**Exercise instructions:**
Filter the records down to the lines that hold the word "relative", and copy each of those lines.

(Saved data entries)
DFT results

At the r2SCAN level, In4Hf2PbO12 (P1) (remark: doubtful) shows a harmonic average of the effective mass of holes over crystal directions of 2.284 m₀.
At the r2SCAN level, Ga2Al8P4Sb5As (C2) shows a harmonic average of the effective mass of holes over crystal directions of 0.230 m₀.
According to r2SCAN, In3Al3As4P2 (Cm) (P = 1 GPa) has a harmonic average of the effective mass of holes over crystal directions of 0.260 m₀.
According to rVV10, C2H4N2S2 (P21/c) (P = 1 GPa) (remark: doubtful) has a harmonic average of the effective mass of holes over crystal directions of 2.356 m₀.
According to mTASK, Na2SrSe2 (P-3m1) (+1% (11-20) biaxial strain) (remark: doubtful) has a harmonic average of the effective mass of holes over crystal directions of 1.060 m₀.
According to r2SCAN, Cs2HgSe2 (C2/m) (remark: doubtful) has a harmonic average of the effective mass of holes over crystal directions of 0.919 m₀.
At the PBEsol level, KVCl6 (F-43m) (+1% [111] uniaxial strain) (remark: doubtful) shows a harmonic average of the effective mass of holes over crystal directions of 1.520 m₀.
According to r2SCAN, RbGdTe2 (R-3m) has a harmonic average of the effective mass of holes over crystal directions of 0.338 m₀, a shear modulus (VRH average) of 17.74 GPa, a Young's modulus E in the Hill approximation of 44.25 GPa, a stiffness matrix element C11 of 55.46 GPa, a stiffness matrix element C12 of 15.19 GPa and a stiffness matrix element C13 of 18.27 GPa.
According to r²SCAN+SOC, Zr3Pt2NiGe3 (P3m1) (+0.5% (11-20) biaxial strain) has a harmonic average of the effective mass of holes over crystal directions of 0.469 m₀, a ΔE vs. the undeformed cell of 0.778 meV/atom and an average in-plane stress (σxx + σyy)/2 (tensile > 0) of 1.326 GPa.
According to PBEsol, Ba2CeSnO6 (Fm-3m) (remark: doubtful) has a harmonic average of the effective mass of holes over crystal directions of 1.828 m₀.
At the PBEsol level, KAuH2S2 (Pm) (remark: doubtful) shows a harmonic average of the effective mass of holes over crystal directions of 0.300 m₀.
According to r²SCAN+rVV10, hexagonal SrNiO3 (-1.5% [1-100] uniaxial strain) (remark: doubtful) has a harmonic average of the effective mass of holes over crystal directions of 3.713 m₀.
At the LDA level, Pb4AtI7 (Cm) shows a harmonic average of the effective mass of holes over crystal directions of 0.525 m₀.
According to PBEsol, Pb2SrCaSe4 (P2/m) has a harmonic average of the effective mass of holes over crystal directions of 0.289 m₀.
According to PBEsol, BN (F-43m) has a harmonic average of the effective mass of holes over crystal directions of 0.519 m₀.
According to optPBE-vdW, CrBrI2 (Amm2) (remark: not the ground state; doubtful) has a harmonic average of the effective mass of holes over crystal directions of 2.736 m₀.
At the r2SCAN level, Pb2HfTiO6 (Fm-3m) shows a harmonic average of the effective mass of holes over crystal directions of 0.477 m₀.
At the HSE06+D3 level, F (Fmmm) (P = 4 GPa) (remark: doubtful) shows a harmonic average of the effective mass of holes over crystal directions of 2.807 m₀.
According to rVV10, CH7N7O4 (Pc) (-3% biaxial strain in the (001) plane) (remark: doubtful) has a harmonic average of the effective mass of holes over crystal directions of 3.693 m₀.
At the rVV10 level, ordered SnTe0.25S1.75 (P3m1) (remark: doubtful) shows a harmonic average of the effective mass of holes over crystal directions of 0.495 m₀.
At the MS-PBEl level, C7H5ClO2 (P21) (remark: doubtful) shows a harmonic average of the effective mass of holes over crystal directions of 3.518 m₀.
At the r2SCAN level, PbZrN2 (R-3m) shows a harmonic average of the effective mass of holes over crystal directions of 0.330 m₀, a shear modulus (VRH average) of 97.68 GPa, a Young's modulus E in the Hill approximation of 243.1 GPa, a stiffness matrix element C11 of 313.0 GPa and a stiffness matrix element C12 of 84.81 GPa.
At the v2-sregTM level, CuBC4N4 (P-43m) (remark: doubtful) shows a harmonic average of the effective mass of holes over crystal directions of 4.699 m₀.
According to rev-vdW-DF2, ZnAl2Se4 (R-3m) ((0001) plane strained biaxially by +3%, remaining dimensions unchanged) has a harmonic average of the effective mass of holes over crystal directions of 0.749 m₀, a ΔE vs. the undeformed cell of 15.47 meV/atom and an average in-plane stress (σxx + σyy)/2 (tensile > 0) of 3.347 GPa.
At the PBEsol level, AgNCO (R3m) shows a harmonic average of the effective mass of holes over crystal directions of 1.246 m₀.
At the vdW-DF level, KH2PO3S (Cm) (+1% biaxial strain in the (001) plane) (remark: doubtful) shows a harmonic average of the effective mass of holes over crystal directions of 8.146 m₀.
According to PBEsol, Cs3Cl2Br (P-3m1) (remark: doubtful) has a harmonic average of the effective mass of holes over crystal directions of 2.838 m₀.
According to HISS+SOC, C12H30I4N2 (C2/m) (remark: doubtful) has a harmonic average of the effective mass of holes over crystal directions of 2.733 m₀.
According to PBEsol, NaAgTa2N4 (P1) (remark: doubtful: it relaxed to a cell whose proportions differ from the given one's by over 8%) has a harmonic average of the effective mass of holes over crystal directions of 1.245 m₀ and a ΔE relative to the I-4 configuration of 1.008 meV/atom.
According to PBEsol, AgYPo2 (Fd-3m) has a harmonic average of the effective mass of holes over crystal directions of 0.305 m₀ and a ΔE relative to the R-3m configuration of 0.819 meV/atom.
According to PBEsol, tetragonal SrHfO3 (I4/mcm) (+1.5% [110] uniaxial strain) (remark: doubtful: two programs disagree under PBEsol) has a harmonic average of the effective mass of holes over crystal directions of 2.350 m₀.
According to HSE12s, C17H10N5O8S4 (P-1) (remark: doubtful) has a harmonic average of the effective mass of holes over crystal directions of 2.604 m₀.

**Result of the task:**
According to PBEsol, NaAgTa2N4 (P1) (remark: doubtful: it relaxed to a cell whose proportions differ from the given one's by over 8%) has a harmonic average of the effective mass of holes over crystal directions of 1.245 m₀ and a ΔE relative to the I-4 configuration of 1.008 meV/atom.
According to PBEsol, AgYPo2 (Fd-3m) has a harmonic average of the effective mass of holes over crystal directions of 0.305 m₀ and a ΔE relative to the R-3m configuration of 0.819 meV/atom.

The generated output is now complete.